## [Brief]
Transcribe the lines from the start of the data below through the line with "Ge6SnSe8 in R-3, 2D", word for word and nothing more.

## [Records excerpted from a collection]
Simulation summary

ordered Hf0.5Zr0.5S2 in C2/m, 2D sheet, 2-layer slab by rVV10 -> ionization energy 6.5 eV
ordered Hg0.5Zn0.5Te in Pmn2_1, (100) face, 4.4 Å thick film by DFT (LDA) -> ionization energy 5.4 eV
B5As3Sb2 in C2, (100) face, 11.7 Å thick film by TM -> ionization energy 5.3 eV
Ta2MoSi2 in P4/mbm, (100) face, 6.5 Å thick film by N12 -> ionization energy 4.2 eV
K3In2Br5 in I4/mmm, (110) face, 9.8 Å thick film by HSEsol -> ionization energy 5.1 eV
Ge6SnSe8 in R-3, 2D sheet, 2-layer slab by rVV10 -> ionization energy 5.5 eV
YHSe2, neutral Se vacancy (VSe) (3-fold site) in a sheet, 32-site supercell by DFT (r2SCAN) (remark: doubtful) -> ionization energy 6.4 eV
ordered MgS0.5Te0.5 in R3m, (11-20) face, 10.6 Å thick film by hybrid DFT (HSE06) -> ionization energy 6.1 eV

## [Result]
Simulation summary

ordered Hf0.5Zr0.5S2 in C2/m, 2D sheet, 2-layer slab by rVV10 -> ionization energy 6.5 eV
ordered Hg0.5Zn0.5Te in Pmn2_1, (100) face, 4.4 Å thick film by DFT (LDA) -> ionization energy 5.4 eV
B5As3Sb2 in C2, (100) face, 11.7 Å thick film by TM -> ionization energy 5.3 eV
Ta2MoSi2 in P4/mbm, (100) face, 6.5 Å thick film by N12 -> ionization energy 4.2 eV
K3In2Br5 in I4/mmm, (110) face, 9.8 Å thick film by HSEsol -> ionization energy 5.1 eV
Ge6SnSe8 in R-3, 2D sheet, 2-layer slab by rVV10 -> ionization energy 5.5 eV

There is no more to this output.